Write out all of the entries exactly, please.

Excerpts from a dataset
+===+
DFT results

Compound	System	Functional	Remark	Result
interfacial Si in the Mo(110)/SiO2(0001) coincidence interface (crystalline SiO2, α-quartz structure, O-terminated)	area per solute 1.19 nm², supercell with 17:6 surface cells, rotation angle 4.7°, in-plane strains in SiO2 of -0.9% and -4.3%	r2SCAN meta-GGA	this method missed its lab check; an idealized interface, with no sites tried inside the SiO2; the partner has distorted; the conductor would break within itself first; the fracture surfaces are metastable; the bare oxygen-rich face may have a lower form	Rice-Wang change in the work of separation per solute atom (negative if embrittling) (solute on the Mo fracture surface) -0.77 eV; change in the work of separation per area (solute on the Mo fracture surface) -0.10 J/m²
scandium at the coincidence-lattice interface of aluminum (111) with the titanium-terminated (111) face of TiN	area per solute 0.90 nm², supercell with 13:12 surface cells, rotation angle 16.1°, in-plane strains in TiN of -1.7% and -1.7%	DFT (PBEsol)	the same calculation in r2SCAN missed its lab check; an idealized interface, with no sites tried inside the TiN; the fracture surfaces are metastable; the conductor would break within itself first	Rice-Wang change in the work of separation per solute atom (negative if embrittling) (solute on the Al fracture surface) -0.35 eV
Nb at the Mo/TiN coincidence phase boundary, (110) plane of Mo against the Ti-terminated (111) plane of TiN	area per solute 0.98 nm², supercell with 14:13 surface cells, rotation angle 0.8°, in-plane strains in TiN of 0.2% and -2.7%	r2SCAN meta-GGA	this method missed its lab check; an idealized interface, with no sites tried inside the TiN	Rice-Wang change in the work of separation per solute atom (negative if embrittling) (solute on the Mo fracture surface) -0.29 eV; change in the work of separation per area (solute on the Mo fracture surface) -0.05 J/m²
carbon segregated at the Mo(110)∥Si-terminated 3C-SiC(111) coincidence interface	area per solute 0.84 nm², supercell with 6:5 surface cells, rotation angle 19.5°, in-plane strains in SiC of 2.3% and 0.2%	DFT (PBEsol)	the same calculation in r2SCAN missed its lab check; an idealized interface, with no sites tried inside the SiC; includes a transfer of charge that parted faces wouldn't have	Rice-Wang change in the work of separation per solute atom (negative if embrittling) (solute on the SiC fracture surface) 0.49 eV
Co at the Σ17 (410)[001] symmetric tilt grain boundary in fcc Cu	one solute atom per 0.79 nm²	DFT (PBEsol)	only its sign in r2SCAN was checked against measurements	Rice-Wang change in the work of separation per solute atom (negative if embrittling) (solute at its most stable site on either fracture surface) -0.22 eV
Si at the Σ5 (001) twist boundary in body-centred cubic Mo	0.99 nm² per solute atom	r2SCAN meta-GGA	only its sign was checked against measurements	Rice-Wang change in the work of separation per solute atom (negative if embrittling) (solute at its most stable site on either fracture surface) -0.90 eV; change in the work of separation per area (solute at its most stable site on either fracture surface) -0.15 J/m²
interstitial O at the Σ7 (321)[-111] symmetric tilt grain boundary in CsCl-type RuAl	1.00 nm² per solute atom	r2SCAN meta-GGA	not checked against measurements; the host has moments that may be an artifact	Rice-Wang change in the work of separation per solute atom (negative if embrittling) (solute left where the cleavage finds it) -1.11 eV; change in the work of separation per area (solute left where the cleavage finds it) -0.18 J/m²; free-surface segregation energy from an interstitial site in bulk RuAl (negative if bound) (solute left where the cleavage finds it) -2.12 eV
Ta substituting for Si at the (011) twin boundary in C54 TiSi2	one solute atom per 1.13 nm², with a the shortest axis and c the longest	r2SCAN meta-GGA	not checked against measurements; the fracture surfaces are metastable	Rice-Wang change in the work of separation per solute atom (negative if embrittling) (solute at its most stable site on either fracture surface) -0.67 eV; change in the work of separation per area (solute at its most stable site on either fracture surface) -0.09 J/m²; free-surface segregation energy from a substitutional site in bulk TiSi2 (negative if bound) (solute at its most stable site on either fracture surface) -0.77 eV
+===+
** Task output **
DFT results

Compound	System	Functional	Remark	Result
interfacial Si in the Mo(110)/SiO2(0001) coincidence interface (crystalline SiO2, α-quartz structure, O-terminated)	area per solute 1.19 nm², supercell with 17:6 surface cells, rotation angle 4.7°, in-plane strains in SiO2 of -0.9% and -4.3%	r2SCAN meta-GGA	this method missed its lab check; an idealized interface, with no sites tried inside the SiO2; the partner has distorted; the conductor would break within itself first; the fracture surfaces are metastable; the bare oxygen-rich face may have a lower form	Rice-Wang change in the work of separation per solute atom (negative if embrittling) (solute on the Mo fracture surface) -0.77 eV; change in the work of separation per area (solute on the Mo fracture surface) -0.10 J/m²
scandium at the coincidence-lattice interface of aluminum (111) with the titanium-terminated (111) face of TiN	area per solute 0.90 nm², supercell with 13:12 surface cells, rotation angle 16.1°, in-plane strains in TiN of -1.7% and -1.7%	DFT (PBEsol)	the same calculation in r2SCAN missed its lab check; an idealized interface, with no sites tried inside the TiN; the fracture surfaces are metastable; the conductor would break within itself first	Rice-Wang change in the work of separation per solute atom (negative if embrittling) (solute on the Al fracture surface) -0.35 eV
Nb at the Mo/TiN coincidence phase boundary, (110) plane of Mo against the Ti-terminated (111) plane of TiN	area per solute 0.98 nm², supercell with 14:13 surface cells, rotation angle 0.8°, in-plane strains in TiN of 0.2% and -2.7%	r2SCAN meta-GGA	this method missed its lab check; an idealized interface, with no sites tried inside the TiN	Rice-Wang change in the work of separation per solute atom (negative if embrittling) (solute on the Mo fracture surface) -0.29 eV; change in the work of separation per area (solute on the Mo fracture surface) -0.05 J/m²
carbon segregated at the Mo(110)∥Si-terminated 3C-SiC(111) coincidence interface	area per solute 0.84 nm², supercell with 6:5 surface cells, rotation angle 19.5°, in-plane strains in SiC of 2.3% and 0.2%	DFT (PBEsol)	the same calculation in r2SCAN missed its lab check; an idealized interface, with no sites tried inside the SiC; includes a transfer of charge that parted faces wouldn't have	Rice-Wang change in the work of separation per solute atom (negative if embrittling) (solute on the SiC fracture surface) 0.49 eV
Co at the Σ17 (410)[001] symmetric tilt grain boundary in fcc Cu	one solute atom per 0.79 nm²	DFT (PBEsol)	only its sign in r2SCAN was checked against measurements	Rice-Wang change in the work of separation per solute atom (negative if embrittling) (solute at its most stable site on either fracture surface) -0.22 eV
Si at the Σ5 (001) twist boundary in body-centred cubic Mo	0.99 nm² per solute atom	r2SCAN meta-GGA	only its sign was checked against measurements	Rice-Wang change in the work of separation per solute atom (negative if embrittling) (solute at its most stable site on either fracture surface) -0.90 eV; change in the work of separation per area (solute at its most stable site on either fracture surface) -0.15 J/m²
interstitial O at the Σ7 (321)[-111] symmetric tilt grain boundary in CsCl-type RuAl	1.00 nm² per solute atom	r2SCAN meta-GGA	not checked against measurements; the host has moments that may be an artifact	Rice-Wang change in the work of separation per solute atom (negative if embrittling) (solute left where the cleavage finds it) -1.11 eV; change in the work of separation per area (solute left where the cleavage finds it) -0.18 J/m²; free-surface segregation energy from an interstitial site in bulk RuAl (negative if bound) (solute left where the cleavage finds it) -2.12 eV
Ta substituting for Si at the (011) twin boundary in C54 TiSi2	one solute atom per 1.13 nm², with a the shortest axis and c the longest	r2SCAN meta-GGA	not checked against measurements; the fracture surfaces are metastable	Rice-Wang change in the work of separation per solute atom (negative if embrittling) (solute at its most stable site on either fracture surface) -0.67 eV; change in the work of separation per area (solute at its most stable site on either fracture surface) -0.09 J/m²; free-surface segregation energy from a substitutional site in bulk TiSi2 (negative if bound) (solute at its most stable site on either fracture surface) -0.77 eV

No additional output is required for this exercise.